→ The problem: Write out, without any change, the lines in the material below that run from the line with "[r2SCAN] RbCrMo2O8 (P-3): magnetization" through the line with "[PBE+U] NaRh3Cr2O8 (R3m): magnetization", both included.

________

Simulation summary

## YAg8Al4 in I4/mmm
DFT-r2SCAN results
ε″ (interband, 0.5 eV): 93
ε″ (interband, 0.75 eV): 48
ε″ (interband, 1 eV): 37
ε″ (interband, 1.25 eV): 37
ε″ (interband, 1.5 eV): 26
ε″ (interband, 2 eV): 13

Calculated properties

[r2SCAN] NaFeBO3 (C2/c): magnetization M = 0.0 Bohr magnetons per atom
[PW91] Mo6CoIr (Pm-3), +1.5% biaxial strain in the (111) plane: magnetization M = 0.2 Bohr magnetons per atom
[RPBE] Na2Mn2AsSb (P4mm): magnetization M = 0.0 Bohr magnetons per atom
[LDA] TiVO4 (P21/c), under uniaxial strain of -2.4% in the [100] direction: magnetization M = 0.2 Bohr magnetons per atom
[PBE] TiBrCl (P4/nmm): magnetization M = 0.7 Bohr magnetons per atom
[PBE+U] Li2MnGeO5 (P4/nmm): magnetization M = 0.0 Bohr magnetons per atom
[PBEsol] CoAl (R-3m): magnetization M = 0.3 Bohr magnetons per atom
[PBEsol] CrVO4 (Cmmm): magnetization M = 0.5 Bohr magnetons per atom
[r2SCAN] RbCrMo2O8 (P-3): magnetization M = 0.2 Bohr magnetons per atom
[PBE+U] LiCo2F6 (P42nm): magnetization M = 0.1 Bohr magnetons per atom
[PBE+U] NaRh3Cr2O8 (R3m): magnetization M = 0.0 Bohr magnetons per atom
[r2SCAN] ZnNi2O4 (Fd-3m), spins ferromagnetic: magnetization M = 0.3 Bohr magnetons per atom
DFT results

| compound | symmetry | case | functional | remark | result |
|---|---|---|---|---|---|
| Zr2CoNi3Ge3 | Amm2 | - | HSE06 | - | density of states within about 0.4 eV of the Fermi energy 0.426 states/eV per atom |
| Zn4SSe2Te | I-4 | - | SCAN | - | computed width of the largest electronic gap close to E_F 1.697 eV; computed highest occupied to lowest unoccupied eigenvalue gap 1.697 eV |
| FeIr2Pt | - | (100)-cut slab, slab thickness of about 8 Å | PBEsol | - | net spin moment 0.86 μB per atom |
| Ca2Zn2In | P4/mbm | Sn-on-In substitution, 1 out of 6 | r2SCAN+SOC | - | density of states within about 0.4 eV of the Fermi energy 0.549 states/eV per atom |
| TbNi2Si2 | I4/mmm | Cu-on-Si substitution, 1 out of 10 | PBEsol | - | substitution energy 2.09 eV |
| Lu2ZrO5 | - | (001)-cut slab, thickness: approx. 11 Å, indexing: ordered cell, substitution: Sc for outermost Lu | vdW-DF2 | - | electron affinity 2.09 eV |
| WFe2Ni(1 0 0) surface | I-4m2 | 5.4 Å thick | HSEsol | doubtful: it includes the strain energy of another functional's geometry | surface energy per unit area 2.79 J/m² |
| Ag9Zn2Al | P4/mmm | neutral Ag vacancy (site 1 of 4), 24 atoms per supercell | HSE06 | doubtful | density of states within about 0.4 eV of the Fermi energy 0.232 states/eV per atom |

Simulation summary

With PBEsol, we obtain for the (0 0 1) facet of F4 Fr5 H1 (space group No. 87) (thickness t = 9.2 Å) a conduction band minimum below the vacuum level of 0.77 eV.
Calculations on a neutral Al-on-Ga antisite defect (Al$_{\mathrm{Ga}}$) (site 4 of 5) in Al3 As3 Ga5 P5 (space group No. 1) (32-atom supercell) with r2SCAN yield a mean radial displacement of the defect's first coordination shell (positive outward) of 0.007 angstrom and a largest atomic shift in the host crystal of 0.018 angstrom.
With r2SCAN+D3(BJ)-ATM, we obtain for a neutral Ga vacancy (3-fold site) in Zr2Cu2Ga3 (space group P21/m) (28-atom cell, from the pure elements) an E$_{f}$ of 2.38 eV.
With rVV10, we obtain for W substituting for Mo (next to 6 S) in MoVS3Te (space group P-6m2) (1 in 6) an energy of substitution of 0.19 eV.
Calculations on Bi1 In2 Te1 (space group No. 63) with PET-OMat-S (machine-learned potential) yield a heat of formation of -0.12 eV atom⁻¹.
With SevenNet-l3i5 (machine-learned potential), we obtain for La1 Pd5 Pt1 Sc1 Si1 (space group No. 8) a Hill shear modulus of 26.49 GPa, a VRH-averaged elastic modulus E of 74.50 GPa, a maximum phonon frequency at Γ (simulation cell) of 396.4 1/cm, a ν (Hill average) of 0.406, an isotropic aggregate V$_{P}$ of 4.162 km/s and a transverse acoustic velocity v$_{T}$ in polycrystalline form of 1.656 km/s.
Calculations on Al6 Au3 Co1 (space group No. 156) with r2SCAN yield a density of electronic states g(E) within roughly 0.4 eV on either side of the Fermi level of 0.221 states/eV per atom.
Calculations on the (1 1 0) facet of Heusler TiFe$_{2}$Ga (thickness t = 6.1 Å) with r2SCAN yield a net spin moment of 0.86 Bohr magnetons per atom.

________

→ Written response:
[r2SCAN] RbCrMo2O8 (P-3): magnetization M = 0.2 Bohr magnetons per atom
[PBE+U] LiCo2F6 (P42nm): magnetization M = 0.1 Bohr magnetons per atom
[PBE+U] NaRh3Cr2O8 (R3m): magnetization M = 0.0 Bohr magnetons per atom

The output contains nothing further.